**REQUIRED WORK:** Scan the listing below for lines with "band" in them. Give their number and nothing more.

**DATA EXTRACTS:**

DFT results

crystal	case	theory	remark	result
am-HfO$_2$ with 6.7 F per nm² of surface	reaction Hf(HCOO)4* → Hf vacancy + Hf(HCOO)4(g) at a top Hf atom (originally bonded to 5 F and 1 O), simulation cell with a 1.19 nm² cross-section parallel to the surface	HSE06-D3(BJ)//r2SCAN+rVV10	not checked against measurements; a state may be metastable; one patch of a glass that a learned potential made; the surface is metastable, as it has a lower form	desorption energy of the etch product 5.30 eV
RuOF adsorbed on Ru(0001) with an N precoverage of 5.9 nm⁻²	1.02 nm² of surface per periodic cell	rev-vdW-DF2	-	net Bader charge on the adsorbate -0.36 e; work function change on adsorption 0.21 eV; highest harmonic wavenumber of the adsorbate 706 cm-1
methylated a-SiO$_2$ (SiOCH model) with 2.8 Si-CH$_3$ and 1.4 OH per nm²	reaction O-H* + AlMe3 → O-AlMe2* + CH4 (AlMe3 = trimethylaluminium), 1.45 nm² supercell, gas pressure 10 Pa	transition-state theory on ωB97M-V//r2SCAN+rVV10	not checked against measurements; one patch of a glass that a learned potential made; the slab may have a lower form	Arrhenius activation energy of desorption of the gaseous product (250 °C) 0.07 eV; log10 of the rate constant of desorption of the gaseous product in s⁻¹ (250 °C) 12.7
CH$_3$ adsorbed on the Al-terminated RuAl(100) surface	-	rev-vdW-DF2	-	shortest bond from adsorbate C to surface Al 2.01 Å; C-H bond length within the adsorbate 1.10 Å
amorphous In-Ga-Zn-O (In:Ga:Zn = 5:1:6)	In atom (neighbours O at 2.10, 2.11, 2.18, 2.19 and 2.26 Å; nearest metal Ga at 3.17 Å; 5.65 Å from the defect) at an O vacancy (charge +1; the missing O was bonded to 1 In and 3 Zn; nearest metals In at 2.0 Å, Zn at 2.4 Å, Zn at 2.5 Å, Zn at 2.7 Å and Zn at 3.7 Å)	r²SCAN	not checked against measurements; a learned potential made the glass; this method's Ga and In couplings were 30 to 70% too small in two measured radicals; the isotropic part lacks core polarization; this form is never the stable one in HSE06	isotropic ¹¹⁵In hyperfine coupling 104 MHz; principal ¹¹⁵In hyperfine value (smallest in size) 101 MHz; principal ¹¹⁵In hyperfine value (middle in size) 101 MHz; principal ¹¹⁵In hyperfine value (largest in size) 110 MHz
pristine Si(001)(2×1)	band of the bend of SiH bonded to two Cl and Si (the lower in wavenumber of 2 such; one mode per cell) at the reacting site after the step SiH2Cl2(g) → SiHCl2* + H* (at the two atoms of one dimer (bare Si and bare Si)), cell covering 2.4 square nanometres	r2SCAN+rVV10	the product may have lower forms	harmonic wavenumber 744 cm-1; harmonic wavenumber with D in place of H 580 cm-1
bare Rh(111)	ordered monolayer of the thiol C18H38S (R-SH → RS* + ½ H2, R = octadecyl), 4.6 molecules per nm², 2 per cell	optB88-vdW on rev-vdW-DF2 geometries	not checked against measurements	reaction energy per molecule (from the uncoated surface and the gas, negative if favourable) -3.98 eV
amorphous InGaZnO4 with 6.9 OH per nm²	Si atom (in Cl5Si2; bonded to 3 Cl and Si) of reacted Si2Cl6 (split into Cl5Si2 (on O) and Cl (on Ga)), coverage 0.86 per nm²	PBEsol ΔSCF on r2SCAN+rVV10 geometries	its lab check passed, but had no case like this; one small patch, and a learned potential made the glass; the surface is metastable, as it has a lower form; other products may be lower	core-level Si 2p3/2 binding energy (from the vacuum level of the adsorbate-free surface, calibrated to one measured line) 107.65 eV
crystal, space group, system, theory, computed band gap [eV]
Pt4 Sc5 Sn1, "P4/mmm, #123", +0.8% uniaxial strain along [100], vdW-DF-cx, 0.00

DFT results

CoFeTiSi (space group No. 131); OFR2; near-Fermi-level density of states (DOS, window half-width ≈ 0.4 eV): 0.709 states/eV per atom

Simulation summary

Crystal & Space group & Case & Theory & Near-Fermi-level density of states (DOS, window half-width ≈ 0.4 eV) [states/eV per atom] \\
\hline
Ni$_{2}$Ag$_{2}$Cu$_{2}$Al$_{9}$ & P3m1 & neutral nickel-site vacancy (V$_\text{Ni}$) (site 2 of 2), 45-atom supercell & PBEsol & 0.242 \\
Task: estimate the r2SCAN meta-GGA result for zeta-Ta<sub>4</sub>C<sub>3</sub>.
Answer: λ⟨ω²⟩ (r2SCAN) 513 meV² and logarithmic average phonon frequency ω<sub>log</sub> in r2SCAN 24.1 meV

Task: estimate the r²SCAN+rVV10 result for the (11-20) surface of Rb3TeSe2 in P-62m.
Answer: surface energy per unit area 0.26 J/m²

compound, symmetry, experiment, functional, result
Cs₂LiScCl₆, R-3m, -, HSE, calculated minimum direct energy gap 5.41 eV
rhombohedral potassium iodate, R3m, "KIO3 (P1): optical gap = 4.02 eV (single crystal, 298 K, optical absorption edge)", evGW0 from r²SCAN, minimum vertical QP gap in eigenvalue-only self-consistent GW with fixed W (evGW0) 4.98 eV
Pb9Te10, R-3m, -, r²SCAN, total magnetic moment per atom 0.00 μB/atom
"HfO2: monoclinic HfO2 with 1 O and 3 H added, in charge state −1, structure b6a650", -, -, PBEsol, E − E_initial -1.99 eV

According to B3LYP-D4/C-PCM with no outer waters, Al(C2H7O7P2)(H2O)4²⁺ (aq) (octahedral, singlet, ligand bound by 2 phosphoryl O, protonated at alcohol O and phosphoryl O ×3; ligand, in any protonation state: 1-hydroxyethane-1,1-diphosphonate) has a shortest bond length from Al to the ligand's phosphoryl O of 1.840 Å, a longest bond length from Al to the ligand's phosphoryl O of 1.888 Å, a shortest Al–O(aqua) bond length of 1.921 Å and a max. aluminum–water bond length r(Al–Ow) of 1.929 Å.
Compound & Symmetry & Method & Remark & Result \\
\hline
SrAg$_{2}$PbF$_{8}$ & Pmmm & DFT (r2SCAN) & - & shortest Pb–F distance 2.14 Å; shortest Ag–F distance 2.40 Å; shortest Sr–F distance 2.43 Å \\
Sr2Ir12Si7 & P-6 & DFT (r2SCAN) & - & average QTAIM charge of Sr 1.36 e; average QTAIM charge of Ir -1.01 e; average QTAIM charge of Si 1.35 e \\
AuI$_{5}$ & C2/c & r²SCAN+rVV10 & - & formation enthalpy -0.03 eV atom⁻¹ \\
Er$_{2}$SiAt$_{2}$ & P$\bar{3}$m1 & hybrid DFT (HSE06) & 4f levels left out & computed minimum direct energy gap 0.92 eV \\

**FINISHED EXERCISE:** 2